## What you will do
In the data that follows, every line containing the word "with" should be returned.

= Beginning of Section =

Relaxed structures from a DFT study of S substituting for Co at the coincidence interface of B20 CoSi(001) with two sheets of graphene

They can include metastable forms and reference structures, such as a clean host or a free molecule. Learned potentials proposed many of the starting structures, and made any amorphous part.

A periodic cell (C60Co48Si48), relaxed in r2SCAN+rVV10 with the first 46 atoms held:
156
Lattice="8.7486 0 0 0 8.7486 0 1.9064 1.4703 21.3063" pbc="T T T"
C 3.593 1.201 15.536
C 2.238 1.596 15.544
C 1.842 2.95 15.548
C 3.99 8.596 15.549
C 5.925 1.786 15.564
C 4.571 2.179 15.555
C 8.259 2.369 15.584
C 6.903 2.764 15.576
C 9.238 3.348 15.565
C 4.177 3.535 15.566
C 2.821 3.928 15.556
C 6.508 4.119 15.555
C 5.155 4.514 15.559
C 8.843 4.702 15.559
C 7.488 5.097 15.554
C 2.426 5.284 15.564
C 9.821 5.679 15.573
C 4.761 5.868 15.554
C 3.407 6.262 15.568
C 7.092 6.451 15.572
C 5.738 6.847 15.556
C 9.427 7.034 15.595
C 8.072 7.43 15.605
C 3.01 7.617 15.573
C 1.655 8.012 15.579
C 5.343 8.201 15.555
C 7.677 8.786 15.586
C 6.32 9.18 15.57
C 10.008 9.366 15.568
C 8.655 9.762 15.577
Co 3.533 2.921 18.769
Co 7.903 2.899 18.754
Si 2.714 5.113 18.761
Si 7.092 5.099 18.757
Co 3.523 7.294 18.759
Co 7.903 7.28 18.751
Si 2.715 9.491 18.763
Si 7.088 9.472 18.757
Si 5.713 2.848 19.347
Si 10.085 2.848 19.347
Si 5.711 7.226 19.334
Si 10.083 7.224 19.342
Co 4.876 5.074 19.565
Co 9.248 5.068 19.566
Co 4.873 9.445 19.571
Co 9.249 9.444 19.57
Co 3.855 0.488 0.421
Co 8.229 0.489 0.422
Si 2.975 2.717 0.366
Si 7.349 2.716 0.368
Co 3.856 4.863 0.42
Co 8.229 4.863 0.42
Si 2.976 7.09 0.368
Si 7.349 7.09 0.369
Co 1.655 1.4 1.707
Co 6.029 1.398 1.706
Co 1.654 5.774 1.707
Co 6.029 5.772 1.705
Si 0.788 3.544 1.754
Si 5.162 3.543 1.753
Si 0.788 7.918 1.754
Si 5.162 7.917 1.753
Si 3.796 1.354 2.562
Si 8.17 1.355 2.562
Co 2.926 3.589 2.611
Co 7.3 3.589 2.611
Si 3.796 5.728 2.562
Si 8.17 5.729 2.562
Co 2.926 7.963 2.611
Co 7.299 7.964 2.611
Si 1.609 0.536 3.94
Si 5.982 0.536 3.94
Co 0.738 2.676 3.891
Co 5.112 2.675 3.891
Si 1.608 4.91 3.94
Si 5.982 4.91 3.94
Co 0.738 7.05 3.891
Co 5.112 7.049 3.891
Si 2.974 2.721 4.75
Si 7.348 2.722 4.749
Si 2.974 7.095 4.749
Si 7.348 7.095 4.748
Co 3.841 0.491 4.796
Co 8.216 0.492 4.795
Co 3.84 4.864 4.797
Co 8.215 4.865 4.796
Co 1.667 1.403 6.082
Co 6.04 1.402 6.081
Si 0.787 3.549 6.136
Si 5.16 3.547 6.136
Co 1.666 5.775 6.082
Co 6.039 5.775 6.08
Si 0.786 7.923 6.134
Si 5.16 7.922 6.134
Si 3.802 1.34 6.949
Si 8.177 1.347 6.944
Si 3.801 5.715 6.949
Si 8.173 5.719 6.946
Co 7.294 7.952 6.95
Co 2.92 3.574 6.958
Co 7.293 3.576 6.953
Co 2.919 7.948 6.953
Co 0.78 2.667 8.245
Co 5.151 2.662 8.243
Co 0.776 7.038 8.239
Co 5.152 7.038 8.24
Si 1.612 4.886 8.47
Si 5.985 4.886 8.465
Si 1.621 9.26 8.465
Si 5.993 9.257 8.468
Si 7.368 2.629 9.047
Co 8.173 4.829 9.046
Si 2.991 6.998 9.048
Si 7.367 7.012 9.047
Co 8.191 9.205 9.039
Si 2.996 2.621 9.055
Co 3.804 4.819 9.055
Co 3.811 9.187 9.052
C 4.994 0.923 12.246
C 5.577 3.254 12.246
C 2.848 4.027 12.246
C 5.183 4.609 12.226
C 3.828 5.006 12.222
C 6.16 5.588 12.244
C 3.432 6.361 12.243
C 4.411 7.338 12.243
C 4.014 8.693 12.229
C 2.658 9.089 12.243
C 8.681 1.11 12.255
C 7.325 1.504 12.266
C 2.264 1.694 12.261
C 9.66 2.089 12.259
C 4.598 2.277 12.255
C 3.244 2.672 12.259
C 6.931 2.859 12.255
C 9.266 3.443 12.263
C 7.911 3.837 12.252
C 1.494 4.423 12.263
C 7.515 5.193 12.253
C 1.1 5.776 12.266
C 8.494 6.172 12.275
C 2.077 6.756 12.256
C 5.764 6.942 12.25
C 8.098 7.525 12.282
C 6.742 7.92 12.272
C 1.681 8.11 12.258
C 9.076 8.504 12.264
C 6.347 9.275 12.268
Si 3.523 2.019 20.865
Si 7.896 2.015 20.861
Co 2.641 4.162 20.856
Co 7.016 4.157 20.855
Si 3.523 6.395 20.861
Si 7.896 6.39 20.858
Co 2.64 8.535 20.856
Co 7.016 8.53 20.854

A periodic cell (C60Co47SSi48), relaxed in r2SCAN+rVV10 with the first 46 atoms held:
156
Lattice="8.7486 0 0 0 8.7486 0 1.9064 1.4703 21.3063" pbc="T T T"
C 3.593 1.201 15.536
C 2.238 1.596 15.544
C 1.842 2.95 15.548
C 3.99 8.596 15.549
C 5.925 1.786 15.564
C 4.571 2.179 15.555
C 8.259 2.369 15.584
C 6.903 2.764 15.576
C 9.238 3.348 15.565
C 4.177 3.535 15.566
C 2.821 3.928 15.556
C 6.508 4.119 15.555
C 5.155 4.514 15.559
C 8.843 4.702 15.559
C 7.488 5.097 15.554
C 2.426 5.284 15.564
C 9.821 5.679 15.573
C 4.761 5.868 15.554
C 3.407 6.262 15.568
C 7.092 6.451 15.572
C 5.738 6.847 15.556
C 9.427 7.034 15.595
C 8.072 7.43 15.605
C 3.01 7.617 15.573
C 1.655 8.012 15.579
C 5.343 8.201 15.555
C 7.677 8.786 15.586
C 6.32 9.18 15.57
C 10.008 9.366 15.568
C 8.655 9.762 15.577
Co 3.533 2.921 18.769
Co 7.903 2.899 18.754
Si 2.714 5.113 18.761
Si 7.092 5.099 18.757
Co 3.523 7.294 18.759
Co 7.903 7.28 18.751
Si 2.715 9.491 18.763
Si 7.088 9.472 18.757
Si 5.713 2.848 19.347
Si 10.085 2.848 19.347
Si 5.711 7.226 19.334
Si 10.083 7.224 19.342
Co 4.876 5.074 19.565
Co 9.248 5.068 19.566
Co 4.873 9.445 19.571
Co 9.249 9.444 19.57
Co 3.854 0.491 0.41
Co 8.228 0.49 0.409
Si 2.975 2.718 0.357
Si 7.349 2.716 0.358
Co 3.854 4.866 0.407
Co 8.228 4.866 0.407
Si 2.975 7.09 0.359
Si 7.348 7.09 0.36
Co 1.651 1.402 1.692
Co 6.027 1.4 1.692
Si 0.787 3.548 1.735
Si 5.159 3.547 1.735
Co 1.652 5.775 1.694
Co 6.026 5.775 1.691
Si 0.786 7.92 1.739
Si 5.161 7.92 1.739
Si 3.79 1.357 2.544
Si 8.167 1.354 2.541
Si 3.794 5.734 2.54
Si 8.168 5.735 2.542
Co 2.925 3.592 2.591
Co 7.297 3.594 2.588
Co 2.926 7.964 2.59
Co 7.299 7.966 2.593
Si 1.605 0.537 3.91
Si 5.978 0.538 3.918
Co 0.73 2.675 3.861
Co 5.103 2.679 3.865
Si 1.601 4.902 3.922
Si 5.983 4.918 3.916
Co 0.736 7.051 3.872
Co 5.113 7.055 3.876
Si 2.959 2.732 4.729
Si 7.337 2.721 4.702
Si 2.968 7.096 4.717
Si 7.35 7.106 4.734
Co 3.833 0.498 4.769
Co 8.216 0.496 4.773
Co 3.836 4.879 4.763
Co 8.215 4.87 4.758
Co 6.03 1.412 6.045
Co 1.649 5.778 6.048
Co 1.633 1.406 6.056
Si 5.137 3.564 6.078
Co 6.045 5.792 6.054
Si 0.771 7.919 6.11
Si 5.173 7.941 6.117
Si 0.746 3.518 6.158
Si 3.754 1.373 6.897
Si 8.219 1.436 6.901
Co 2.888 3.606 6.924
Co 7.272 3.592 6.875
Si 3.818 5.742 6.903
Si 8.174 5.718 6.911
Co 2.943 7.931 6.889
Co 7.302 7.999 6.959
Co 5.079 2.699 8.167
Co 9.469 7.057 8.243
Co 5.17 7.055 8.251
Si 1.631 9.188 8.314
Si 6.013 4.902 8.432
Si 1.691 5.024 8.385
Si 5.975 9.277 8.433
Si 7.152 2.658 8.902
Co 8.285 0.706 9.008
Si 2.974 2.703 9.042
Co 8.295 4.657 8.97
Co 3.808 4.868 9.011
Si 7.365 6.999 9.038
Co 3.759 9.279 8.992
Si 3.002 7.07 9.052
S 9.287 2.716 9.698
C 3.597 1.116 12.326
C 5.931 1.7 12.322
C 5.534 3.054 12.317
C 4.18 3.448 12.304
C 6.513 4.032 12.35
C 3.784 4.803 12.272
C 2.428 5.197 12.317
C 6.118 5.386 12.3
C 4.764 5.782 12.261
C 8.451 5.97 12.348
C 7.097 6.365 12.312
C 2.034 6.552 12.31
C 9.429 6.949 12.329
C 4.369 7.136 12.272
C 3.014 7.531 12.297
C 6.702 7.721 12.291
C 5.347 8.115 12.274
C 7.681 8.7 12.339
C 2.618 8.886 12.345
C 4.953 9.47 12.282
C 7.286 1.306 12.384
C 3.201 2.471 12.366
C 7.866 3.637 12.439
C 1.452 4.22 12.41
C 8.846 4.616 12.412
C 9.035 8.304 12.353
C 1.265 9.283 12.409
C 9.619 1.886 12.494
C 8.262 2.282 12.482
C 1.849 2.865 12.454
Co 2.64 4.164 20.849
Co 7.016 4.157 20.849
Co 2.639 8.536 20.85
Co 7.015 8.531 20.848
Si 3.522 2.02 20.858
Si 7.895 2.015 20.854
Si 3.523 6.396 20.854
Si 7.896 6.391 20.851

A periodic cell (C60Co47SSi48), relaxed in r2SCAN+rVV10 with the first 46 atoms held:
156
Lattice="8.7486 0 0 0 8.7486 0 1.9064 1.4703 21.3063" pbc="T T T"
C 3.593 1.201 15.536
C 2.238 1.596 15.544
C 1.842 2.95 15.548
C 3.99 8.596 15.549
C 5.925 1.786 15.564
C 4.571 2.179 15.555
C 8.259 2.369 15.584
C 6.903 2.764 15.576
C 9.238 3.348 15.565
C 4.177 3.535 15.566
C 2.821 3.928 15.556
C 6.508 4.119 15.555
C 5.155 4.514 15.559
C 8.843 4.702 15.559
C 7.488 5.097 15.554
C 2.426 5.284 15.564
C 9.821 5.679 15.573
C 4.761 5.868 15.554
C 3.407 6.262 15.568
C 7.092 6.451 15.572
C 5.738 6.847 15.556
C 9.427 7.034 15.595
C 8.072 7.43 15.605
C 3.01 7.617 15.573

= End of Section =

## Exercise solution
Relaxed structures from a DFT study of S substituting for Co at the coincidence interface of B20 CoSi(001) with two sheets of graphene
A periodic cell (C60Co48Si48), relaxed in r2SCAN+rVV10 with the first 46 atoms held:
A periodic cell (C60Co47SSi48), relaxed in r2SCAN+rVV10 with the first 46 atoms held:
A periodic cell (C60Co47SSi48), relaxed in r2SCAN+rVV10 with the first 46 atoms held:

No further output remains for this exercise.